Exercise description — Once you have read the entries, copy all of them exactly.

[Data extracted from a collection]
.....
The point defect Ru_La in Bi1 Cu2 La1 O2 Se2 (No. 99) (at the chemical potential limit most favorable to the defect) was studied in ML-r2SCAN with HSE06 band edges (remark: further charges may be stable), where its formation energy with Fermi level in mid gap equals 2.41 eV.

Within ML-DFT-r2SCAN, CaGe on AlSb(110) is found to have an interface energy of -0.05 J/m².

Within ML-r2SCAN+rVV10 with HSE06 band edges, the Tl(10-10)/monolayer PtSe2 contact (remark: this method failed a lab check) is found to have an electron barrier of 0.62 eV.

Within ML-DFT-PBEsol, Ir3 Se4 (12-31) (No. 176) is found to have a surface energy of 0.68 J/m2.

Within ML-DFT-r2SCAN, Ag3 Mn1 Ni1 Se7 (No. 63) is found to have an estimated band gap of 0.00 eV.

Ba4 La1 S5 (No. 139) was studied in ML-r2SCAN+rVV10, where its estimated band gap equals 0.00 eV.

Within ML-DFT-r2SCAN, the point defect V_B^0 in magnesium heptaboride (No. 74) (under boron-rich conditions) is found to have a defect formation energy of 3.77 eV.

S vacancy in AgGa2AsS2 (I-4m2) (in the growth that favours it most) was studied in ML-r2SCAN with HSE06 band edges (remark: further charges may be stable), where its formation energy with Fermi level in mid gap equals 1.51 eV.

Within ML-DFT-r2SCAN, the point defect V_Sr^0 in Ga1 Si1 Sr2 (No. 11) (under strontium-rich conditions) is found to have a defect formation energy of 2.37 eV.

Nb3 O24 P6 Ru1 (No. 5) was studied in ML-DFT-HSE06, where its estimated band gap equals 2.27 eV.

Mo1 Nb3 Sc1 (No. 8) was studied in ML-DFT-r2SCAN, where its energy of formation equals 0.03 eV/atom.

Mn3Rh2Sr3 (Imm2) was studied in ML-DFT-r2SCAN, where its shear modulus equals 22.7 GPa.

Ac1 Hf2 N3 (No. 71) was studied in ML-DFT-r2SCAN, where its phonon-limited resistivity at 300 K equals 33.2 μΩ cm.

Ga1 Sn2 (No. 12) was studied in ML-DFT-r2SCAN, where its estimated band gap equals 0.00 eV.

Within ML-DFT-r2SCAN, Ga2 Si2 Y3 (No. 12) is found to have a plasma frequency of 3.24 eV.

Within ML-DFT-r2SCAN, the (151) surface of Sc4AgS2 (Cmcm) is found to have a surface energy of 1.12 J/m2.

Al6 La1 Li6 (No. 71) was studied in ML-DFT-r2SCAN, where its shear modulus equals 43.0 GPa.

Bi3 Mn2 O14 Sb3 (11-20) (No. 166) (from the bulk band edges) was studied in ML-DFT-HSE06, where its ionization energy equals 5.16 eV.

Within ML-DFT-r2SCAN, NbNi3 on ZnS(110) is found to have an interface energy of 1.21 J/m².

the YGe(001)/LiTaO3(11-20) interface was studied in ML-r2SCAN+rVV10 (remark: this method failed a lab check), where its work of separation equals 1.54 J/m².

Within ML-r2SCAN+rVV10 with HSE06 band edges, Fe(110) on SrO-ended SrTiO3(001) (cubic perovskite structure) is found to have an electron barrier of 0.27 eV.

Within ML-DFT-r2SCAN, As4 Gd3 Ni2 Pt2 (No. 6) is found to have an energy of formation of -1.08 eV/atom.

Within ML-r2SCAN, quasi-harmonic to first order, Ba3Eu3SnPd3O14 (P63) is found to have a mean linear thermal expansion at 300 K by r2SCAN of 10.0 10⁻⁶/K.

The (01-12) surface of AgAu3S2 (R-3m) was studied in ML-r2SCAN+rVV10, where its ionization energy equals 5.92 eV.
.....
Expected output —
The point defect Ru_La in Bi1 Cu2 La1 O2 Se2 (No. 99) (at the chemical potential limit most favorable to the defect) was studied in ML-r2SCAN with HSE06 band edges (remark: further charges may be stable), where its formation energy with Fermi level in mid gap equals 2.41 eV.

Within ML-DFT-r2SCAN, CaGe on AlSb(110) is found to have an interface energy of -0.05 J/m².

Within ML-r2SCAN+rVV10 with HSE06 band edges, the Tl(10-10)/monolayer PtSe2 contact (remark: this method failed a lab check) is found to have an electron barrier of 0.62 eV.

Within ML-DFT-PBEsol, Ir3 Se4 (12-31) (No. 176) is found to have a surface energy of 0.68 J/m2.

Within ML-DFT-r2SCAN, Ag3 Mn1 Ni1 Se7 (No. 63) is found to have an estimated band gap of 0.00 eV.

Ba4 La1 S5 (No. 139) was studied in ML-r2SCAN+rVV10, where its estimated band gap equals 0.00 eV.

Within ML-DFT-r2SCAN, the point defect V_B^0 in magnesium heptaboride (No. 74) (under boron-rich conditions) is found to have a defect formation energy of 3.77 eV.

S vacancy in AgGa2AsS2 (I-4m2) (in the growth that favours it most) was studied in ML-r2SCAN with HSE06 band edges (remark: further charges may be stable), where its formation energy with Fermi level in mid gap equals 1.51 eV.

Within ML-DFT-r2SCAN, the point defect V_Sr^0 in Ga1 Si1 Sr2 (No. 11) (under strontium-rich conditions) is found to have a defect formation energy of 2.37 eV.

Nb3 O24 P6 Ru1 (No. 5) was studied in ML-DFT-HSE06, where its estimated band gap equals 2.27 eV.

Mo1 Nb3 Sc1 (No. 8) was studied in ML-DFT-r2SCAN, where its energy of formation equals 0.03 eV/atom.

Mn3Rh2Sr3 (Imm2) was studied in ML-DFT-r2SCAN, where its shear modulus equals 22.7 GPa.

Ac1 Hf2 N3 (No. 71) was studied in ML-DFT-r2SCAN, where its phonon-limited resistivity at 300 K equals 33.2 μΩ cm.

Ga1 Sn2 (No. 12) was studied in ML-DFT-r2SCAN, where its estimated band gap equals 0.00 eV.

Within ML-DFT-r2SCAN, Ga2 Si2 Y3 (No. 12) is found to have a plasma frequency of 3.24 eV.

Within ML-DFT-r2SCAN, the (151) surface of Sc4AgS2 (Cmcm) is found to have a surface energy of 1.12 J/m2.

Al6 La1 Li6 (No. 71) was studied in ML-DFT-r2SCAN, where its shear modulus equals 43.0 GPa.

Bi3 Mn2 O14 Sb3 (11-20) (No. 166) (from the bulk band edges) was studied in ML-DFT-HSE06, where its ionization energy equals 5.16 eV.

Within ML-DFT-r2SCAN, NbNi3 on ZnS(110) is found to have an interface energy of 1.21 J/m².

the YGe(001)/LiTaO3(11-20) interface was studied in ML-r2SCAN+rVV10 (remark: this method failed a lab check), where its work of separation equals 1.54 J/m².

Within ML-r2SCAN+rVV10 with HSE06 band edges, Fe(110) on SrO-ended SrTiO3(001) (cubic perovskite structure) is found to have an electron barrier of 0.27 eV.

Within ML-DFT-r2SCAN, As4 Gd3 Ni2 Pt2 (No. 6) is found to have an energy of formation of -1.08 eV/atom.

Within ML-r2SCAN, quasi-harmonic to first order, Ba3Eu3SnPd3O14 (P63) is found to have a mean linear thermal expansion at 300 K by r2SCAN of 10.0 10⁻⁶/K.

The (01-12) surface of AgAu3S2 (R-3m) was studied in ML-r2SCAN+rVV10, where its ionization energy equals 5.92 eV.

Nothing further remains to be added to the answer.